▶ **EXERCISE DIRECTIONS**
Please return all lines of the data below containing the string "free".

RECORDS TO PROCESS START

Relaxed point defects in AlTiN2 (R-3m)

Each is one defect in a periodic cell, named by the atoms that it adds and removes. Nearby atoms may have rearranged, and its site needn't be the most stable one. Unless it was free, the lattice is the bulk crystal's, which may come from another functional.

One interstitial H atom (Al13HN26Ti13), relaxed in r2SCAN with the lattice free:
53
Lattice="5.8187 -1.6797 -9.7968 -4.3641 -4.1993 -9.7968 0 0 -14.6952" pbc="T T T"
N 1.457 -5.82 -30.469
Al 0.002 -5.032 -29.39
N 1.45 -4.188 -28.245
Ti 1.464 -5.862 -26.935
Ti 2.9 -3.344 -26.95
N 4.36 -2.517 -25.673
N 0.004 -5.031 -25.647
Al -1.458 -4.202 -24.492
Al 1.463 -4.2 -24.491
N 0.007 -3.359 -23.341
N 2.924 -3.358 -23.346
Ti -0.008 -5.041 -22.052
Ti 1.467 -2.533 -22.037
Ti 4.418 -2.549 -22.049
N -1.459 -4.201 -20.749
N 1.449 -4.206 -20.743
N 2.918 -1.684 -20.749
Al -2.909 -3.354 -19.593
Al -0.001 -3.363 -19.605
Al 2.908 -3.363 -19.593
N -0.003 -5.044 -18.473
N -1.455 -2.519 -18.468
N 1.459 -2.522 -18.468
N 4.364 -2.523 -18.443
Ti -1.445 -4.206 -17.154
Ti 1.451 -4.216 -17.153
Ti 0.002 -1.679 -17.17
Ti 2.915 -1.669 -17.154
N 0.004 -3.366 -15.876
N 1.462 -0.835 -15.876
N -2.897 -3.362 -15.844
N 2.91 -3.348 -15.844
Al -1.447 -2.517 -14.727
Al 1.453 -2.516 -14.727
Al 4.365 -2.514 -14.706
N 0.002 -1.679 -13.727
N -4.36 -4.196 -13.569
N -1.445 -4.201 -13.574
N 2.91 -1.672 -13.574
Ti -2.888 -3.356 -12.255
Ti 0.002 -3.299 -12.252
Ti 1.405 -0.869 -12.252
H 0.002 -1.679 -11.781
N -1.503 -2.548 -10.876
N 1.508 -2.549 -10.876
Al 0.002 -1.679 -9.752
Al 2.918 -1.682 -9.796
N -2.913 -3.37 -8.651
N 1.455 -0.836 -8.646
Ti -1.47 -2.521 -7.342
N 0.002 -1.679 -6.048
Al 1.463 -0.84 -4.91
Al 0.002 -0.005 -0.032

RECORDS TO PROCESS END

▶ **REPLY**
Each is one defect in a periodic cell, named by the atoms that it adds and removes. Nearby atoms may have rearranged, and its site needn't be the most stable one. Unless it was free, the lattice is the bulk crystal's, which may come from another functional.
One interstitial H atom (Al13HN26Ti13), relaxed in r2SCAN with the lattice free:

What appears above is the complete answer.